> **WHAT TO WORK ON**: Copy out all of the data below with no alterations.

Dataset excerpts
•••

Relaxed structures: Fm-3m LiI(100) on Pnnm FeAs2(101)

2 cells of LiI(100) on 1 of FeAs2(101), with [010] along [010]; the film is strained by +0.0% and −0.3% in the plane and +0.3% along its normal. The learned potential PET-MAD placed the film on the substrate, for up to three pairs of terminations. DFT then relaxed up to 6 Å on each side of the interface, with the rest of the substrate held and the rest of the film rigid, and the same atoms of each slab alone.

The interface (36 As, 18 Fe, 14 I and 14 Li atoms), relaxed in r2SCAN+rVV10:
82
Lattice="5.9521 0 0 0 5.9724 0 0 0 56" pbc="T T F"
As 0.867 1.219 7.411
As 2.109 4.206 7.405
Fe 2.918 2.101 7.836
Fe 0.061 5.087 7.833
As 5.118 2.955 7.982
As 3.812 5.944 7.982
As 2.159 2.828 9.849
As 0.819 5.809 9.849
Fe 2.988 0.652 10.282
Fe 5.941 3.637 10.284
As 5.124 1.507 10.687
As 3.806 4.496 10.687
As 2.158 1.445 12.324
As 0.818 4.431 12.324
Fe 0 2.266 12.773
Fe 2.976 5.252 12.773
As 5.134 0.1 13.221
As 3.794 3.087 13.221
As 2.158 0.072 14.837
As 0.818 3.058 14.837
Fe 0 0.893 15.285
Fe 2.976 3.879 15.285
As 3.794 1.714 15.734
As 5.134 4.7 15.734
As 0.818 1.685 17.35
As 2.158 4.671 17.35
Fe 2.976 2.506 17.798
Fe 0 5.492 17.798
As 3.794 0.341 18.247
As 5.134 3.327 18.247
As 0.818 0.312 19.863
As 2.158 3.298 19.863
Fe 2.976 1.133 20.311
Fe 0 4.119 20.311
As 5.134 1.954 20.76
As 3.794 4.94 20.76
As 2.158 1.925 22.376
As 0.818 4.911 22.376
Fe 0 2.746 22.824
Fe 2.976 5.732 22.824
As 5.134 0.581 23.273
As 3.794 3.567 23.273
As 2.152 0.535 24.887
As 0.824 3.522 24.886
Fe 0.012 1.369 25.337
Fe 2.962 4.356 25.335
As 3.794 2.171 25.773
As 5.131 5.16 25.774
As 0.846 2.125 27.451
As 2.134 5.113 27.455
Fe 5.908 0.011 27.794
Fe 3.022 2.996 27.784
As 3.775 0.815 28.192
As 5.146 3.804 28.169
I 0.168 0.639 30.688
I 2.839 3.629 30.712
Li 3.035 0.692 30.806
Li 5.916 3.679 30.801
Li 0.036 0.54 33.715
I 3.01 0.561 33.733
Li 2.948 3.529 33.713
I 5.929 3.545 33.73
I 0.002 0.553 36.708
Li 2.979 0.553 36.708
Li 0.002 3.539 36.708
I 2.979 3.539 36.708
Li 0.002 0.553 39.702
I 2.979 0.553 39.702
I 0.002 3.539 39.702
Li 2.979 3.539 39.702
I 0.002 0.553 42.696
Li 2.979 0.553 42.696
Li 0.002 3.539 42.696
I 2.979 3.539 42.696
I 2.984 0.554 45.616
I 0.008 3.54 45.616
Li 0.017 0.564 45.747
Li 2.993 3.55 45.747
Li 2.979 0.558 48.412
Li 0.003 3.544 48.412
I 0.004 0.553 48.676
I 2.98 3.539 48.676

The strained slab of Fm-3m LiI(100) alone (14 I and 14 Li atoms), relaxed in r2SCAN+rVV10:
28
Lattice="5.9521 0 0 0 5.9724 0 0 0 32" pbc="T T F"
I 5.948 0.518 7.026
I 2.972 3.505 7.026
Li 2.97 0.521 7.291
Li 5.946 3.507 7.291
Li 5.947 0.522 9.957
Li 2.971 3.508 9.957
I 2.972 0.52 10.087
I 5.948 3.506 10.087
Li 2.97 0.518 13.006
I 5.946 0.518 13.006
I 2.97 3.505 13.006
Li 5.946 3.505 13.006
I 2.97 0.518 15.999
Li 5.946 0.518 15.999
Li 2.97 3.505 15.999
I 5.946 3.505 15.999
Li 2.97 0.518 18.993
I 5.946 0.518 18.993
I 2.97 3.505 18.993
Li 5.946 3.505 18.993
I 2.975 0.519 21.913
I 5.951 3.505 21.913
Li 0.008 0.529 22.044
Li 2.984 3.515 22.044
Li 2.97 0.524 24.709
Li 5.946 3.51 24.709
I 5.947 0.519 24.974
I 2.971 3.505 24.974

•••

> **ANSWER TO THIS TASK**:
Relaxed structures: Fm-3m LiI(100) on Pnnm FeAs2(101)

2 cells of LiI(100) on 1 of FeAs2(101), with [010] along [010]; the film is strained by +0.0% and −0.3% in the plane and +0.3% along its normal. The learned potential PET-MAD placed the film on the substrate, for up to three pairs of terminations. DFT then relaxed up to 6 Å on each side of the interface, with the rest of the substrate held and the rest of the film rigid, and the same atoms of each slab alone.

The interface (36 As, 18 Fe, 14 I and 14 Li atoms), relaxed in r2SCAN+rVV10:
82
Lattice="5.9521 0 0 0 5.9724 0 0 0 56" pbc="T T F"
As 0.867 1.219 7.411
As 2.109 4.206 7.405
Fe 2.918 2.101 7.836
Fe 0.061 5.087 7.833
As 5.118 2.955 7.982
As 3.812 5.944 7.982
As 2.159 2.828 9.849
As 0.819 5.809 9.849
Fe 2.988 0.652 10.282
Fe 5.941 3.637 10.284
As 5.124 1.507 10.687
As 3.806 4.496 10.687
As 2.158 1.445 12.324
As 0.818 4.431 12.324
Fe 0 2.266 12.773
Fe 2.976 5.252 12.773
As 5.134 0.1 13.221
As 3.794 3.087 13.221
As 2.158 0.072 14.837
As 0.818 3.058 14.837
Fe 0 0.893 15.285
Fe 2.976 3.879 15.285
As 3.794 1.714 15.734
As 5.134 4.7 15.734
As 0.818 1.685 17.35
As 2.158 4.671 17.35
Fe 2.976 2.506 17.798
Fe 0 5.492 17.798
As 3.794 0.341 18.247
As 5.134 3.327 18.247
As 0.818 0.312 19.863
As 2.158 3.298 19.863
Fe 2.976 1.133 20.311
Fe 0 4.119 20.311
As 5.134 1.954 20.76
As 3.794 4.94 20.76
As 2.158 1.925 22.376
As 0.818 4.911 22.376
Fe 0 2.746 22.824
Fe 2.976 5.732 22.824
As 5.134 0.581 23.273
As 3.794 3.567 23.273
As 2.152 0.535 24.887
As 0.824 3.522 24.886
Fe 0.012 1.369 25.337
Fe 2.962 4.356 25.335
As 3.794 2.171 25.773
As 5.131 5.16 25.774
As 0.846 2.125 27.451
As 2.134 5.113 27.455
Fe 5.908 0.011 27.794
Fe 3.022 2.996 27.784
As 3.775 0.815 28.192
As 5.146 3.804 28.169
I 0.168 0.639 30.688
I 2.839 3.629 30.712
Li 3.035 0.692 30.806
Li 5.916 3.679 30.801
Li 0.036 0.54 33.715
I 3.01 0.561 33.733
Li 2.948 3.529 33.713
I 5.929 3.545 33.73
I 0.002 0.553 36.708
Li 2.979 0.553 36.708
Li 0.002 3.539 36.708
I 2.979 3.539 36.708
Li 0.002 0.553 39.702
I 2.979 0.553 39.702
I 0.002 3.539 39.702
Li 2.979 3.539 39.702
I 0.002 0.553 42.696
Li 2.979 0.553 42.696
Li 0.002 3.539 42.696
I 2.979 3.539 42.696
I 2.984 0.554 45.616
I 0.008 3.54 45.616
Li 0.017 0.564 45.747
Li 2.993 3.55 45.747
Li 2.979 0.558 48.412
Li 0.003 3.544 48.412
I 0.004 0.553 48.676
I 2.98 3.539 48.676

The strained slab of Fm-3m LiI(100) alone (14 I and 14 Li atoms), relaxed in r2SCAN+rVV10:
28
Lattice="5.9521 0 0 0 5.9724 0 0 0 32" pbc="T T F"
I 5.948 0.518 7.026
I 2.972 3.505 7.026
Li 2.97 0.521 7.291
Li 5.946 3.507 7.291
Li 5.947 0.522 9.957
Li 2.971 3.508 9.957
I 2.972 0.52 10.087
I 5.948 3.506 10.087
Li 2.97 0.518 13.006
I 5.946 0.518 13.006
I 2.97 3.505 13.006
Li 5.946 3.505 13.006
I 2.97 0.518 15.999
Li 5.946 0.518 15.999
Li 2.97 3.505 15.999
I 5.946 3.505 15.999
Li 2.97 0.518 18.993
I 5.946 0.518 18.993
I 2.97 3.505 18.993
Li 5.946 3.505 18.993
I 2.975 0.519 21.913
I 5.951 3.505 21.913
Li 0.008 0.529 22.044
Li 2.984 3.515 22.044
Li 2.97 0.524 24.709
Li 5.946 3.51 24.709
I 5.947 0.519 24.974
I 2.971 3.505 24.974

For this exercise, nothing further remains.